— Exercise prompt —
Could you print the data that follows exactly as given?

— Source material —
● ● ● ● ●
Relaxed crystal structures

Sc2W3Al2Si2 (Pnma), relaxed in r2SCAN:
{"group": "Pnma", "cell": {"a": 6.618, "b": 13.165, "c": 6.715}, "sites": [["Sc", "8d", 0.0097, 0.0992, 0.1689], ["W", "4c", 0.1663, 0.25, 0.5068], ["W", "8d", 0.1592, 0.6316, 0.3336], ["Si", "4c", 0.0402, 0.25, 0.8832], ["Si", "4c", 0.3055, 0.25, 0.1415], ["Al", "8d", 0.1722, 0.0372, 0.5421]]}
● ● ● ● ●
— Solution for this problem —
Relaxed crystal structures

Sc2W3Al2Si2 (Pnma), relaxed in r2SCAN:
{"group": "Pnma", "cell": {"a": 6.618, "b": 13.165, "c": 6.715}, "sites": [["Sc", "8d", 0.0097, 0.0992, 0.1689], ["W", "4c", 0.1663, 0.25, 0.5068], ["W", "8d", 0.1592, 0.6316, 0.3336], ["Si", "4c", 0.0402, 0.25, 0.8832], ["Si", "4c", 0.3055, 0.25, 0.1415], ["Al", "8d", 0.1722, 0.0372, 0.5421]]}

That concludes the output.